Produce as output only the lines below starting at the line with "Co2Ge3O8 (100) (space" and continuing through the line with "Within PET-OMat-S (machine-learned", each one exactly as written.

> [Listed records]

=== Section Start ===

Within TM, As_N in Hf2ZrAgN (space group P2/m, monoclinic) (1 out of 6) is found to have an electronic density of states near the Fermi level (within about 0.4 eV) of 0.558 states/eV per atom.
Within hybrid DFT (HSE06), KVCl6 (space group F-43m, cubic) is found to have a calculated maximum bandgap in the neighbourhood of the Fermi energy of 1.840 eV and a calculated HOMO-LUMO energy gap ΔE_HL of 1.840 eV.
Within DFT (r2SCAN), Ag2HgSiS4 (space group Pmn21, orthorhombic) is found to have a calculated maximum bandgap in the neighbourhood of the Fermi energy of 0.942 eV and a calculated HOMO-LUMO energy gap ΔE_HL of 0.942 eV.
F_O (5-fold site) in RbLiCrO4 (space group P31c, trigonal) (with 12.5% fluorine) was studied in hybrid DFT (HSE06) (remark: doubtful: the run may have ended in a false, metastable or unconverged electronic or spin state), where its calculated maximum bandgap in the neighbourhood of the Fermi energy equals 2.798 eV, its calculated HOMO-LUMO energy gap ΔE_HL equals 0.000 eV and its maximum atom-resolved spin moment equals 1.120 μ_B.
Within v2-sregTM, neutral N_i in CaCr2B6 (space group Immm, orthorhombic) (27-atom supercell) is found to have an electronic density of states near the Fermi level (within about 0.4 eV) of 0.428 states/eV per atom.
A (001) film of VFe2Pt2 (about 8 Å thick ({110} on the underlying tetragonal axes), with Pd for the outermost Pt) was studied in DFT-PBEsol (remark: doubtful), where its work function φ equals 4.44 eV.
Within vdW-DF2, Pb_Ti (next to 6 N) in Ti5Al2CN2 (space group R-3m, rhombohedral) (1 out of 20) is found to have an electronic density of states near the Fermi level (within about 0.4 eV) of 0.477 states/eV per atom.
Within DFT-PBEsol, ZrPd2In (110) (space group P4/mmm, tetragonal) (4.8 Å thick) is found to have an electronic density of states near the Fermi level (within about 0.2 eV) of 0.867 states/eV per atom.
Within vdW-DF-cx, P_Se (site 5 of 5) in Hf2TiSSe5 (space group Cm, monoclinic) (1 out of 15) (remark: doubtful: it includes the strain energy of another functional's geometry) is found to have an energy of substitution of 1.63 eV.
Within DFT (r2SCAN), As_Sn in Y2ZnSn (space group P-1, triclinic) (1 out of 8) is found to have an energy of substitution of -1.16 eV.
Co2Ge3O8 (100) (space group C2/m, monoclinic) (14.3 Å thick) was studied in PBEsol+DMFT, where its long-time d-shell moment in the paramagnet (maximum over sites) equals 2.915 μ_B and its max. instantaneous d moment equals 2.931 μ_B.
Within PET-OMat-S (machine-learned potential), CoCu2 (space group P-6m2, hexagonal) is found to have a single-crystal elastic constant C44 of 44.31 GPa, a ν_VRH of 0.335, a longitudinal acoustic velocity (polycrystalline average) of 5.129 km s⁻¹, a speed of sound (shear waves, polycrystal) of 2.557 km s⁻¹ and a Θ_D (elastic) of 378.5 K.
Pt5Ni3Si8 (space group Pm, monoclinic) was studied in DFT (r2SCAN), where its unit-cell edge length a equals 5.445 Å, its length of lattice vector b equals 3.496 Å and its c equals 11.69 Å.
H_F in Cs2NaAlF6 (space group Fm-3m, cubic) (1 out of 24) was studied in hybrid DFT (HSE06), where its calculated maximum bandgap in the neighbourhood of the Fermi energy equals 6.865 eV and its calculated HOMO-LUMO energy gap ΔE_HL equals 6.865 eV.
Within SCAN+rVV10, Ta3W2Mo (110) (space group P4/mmm, tetragonal) (9.1 Å thick) is found to have a work function φ of 4.85 eV.
Within rVV10, FeCoNi5Pt (space group Immm, orthorhombic) is found to have a total magnetic moment per atom of 1.00 μB/atom.
Within DFT (r2SCAN), TiTa5 (001) (space group P21/m, monoclinic) (16.0 Å thick) is found to have an electronic density of states near the Fermi level (within about 0.2 eV) of 1.443 states/eV per atom.
Within DFT-PBEsol, Si_Te in B8 magnesium telluride (1 out of 24) is found to have a net spin magnetic moment per cell of 2 μ_B and a maximum atom-resolved spin moment of 0.663 μ_B.
TaWMo2Se8 (space group Imm2, orthorhombic) was studied in SCAN+rVV10, where its electronic density of states near the Fermi level (within about 0.4 eV) equals 0.252 states/eV per atom.
Within hybrid DFT (HSE06), CsMgH3 (space group R-3m) (remark: doubtful: it includes the strain energy of another functional's geometry) is found to have a formation energy of -0.27 eV per atom.
Within DFT (r2SCAN), Mn4FeNi3Ge4 (space group Imm2, orthorhombic) (remark: doubtful) is found to have a volume per atom of 13.1 Å^3/atom.
Neutral Al_i in Sr2Zn4InAl3 (space group P-4m2, tetragonal) (30-atom supercell) was studied in DFT (r2SCAN), where its largest displacement of a host atom equals 2.414 Å.
Sb_Sn in SrMgAlSn2 (space group I-4m2, tetragonal) (1 out of 10) was studied in r²SCAN+SOC, where its electronic density of states near the Fermi level (within about 0.4 eV) equals 0.307 states/eV per atom.
Within DFT (LDA), Bi_Pb (next to 1 Se and 5 Te) in ordered PbSe0.25Te0.75 (space group P-1, triclinic) (1 out of 16) (remark: doubtful: it includes the strain energy of another functional's geometry) is found to have an energy of substitution of 0.84 eV.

=== Section End ===

> [Result of the task]
Co2Ge3O8 (100) (space group C2/m, monoclinic) (14.3 Å thick) was studied in PBEsol+DMFT, where its long-time d-shell moment in the paramagnet (maximum over sites) equals 2.915 μ_B and its max. instantaneous d moment equals 2.931 μ_B.
Within PET-OMat-S (machine-learned potential), CoCu2 (space group P-6m2, hexagonal) is found to have a single-crystal elastic constant C44 of 44.31 GPa, a ν_VRH of 0.335, a longitudinal acoustic velocity (polycrystalline average) of 5.129 km s⁻¹, a speed of sound (shear waves, polycrystal) of 2.557 km s⁻¹ and a Θ_D (elastic) of 378.5 K.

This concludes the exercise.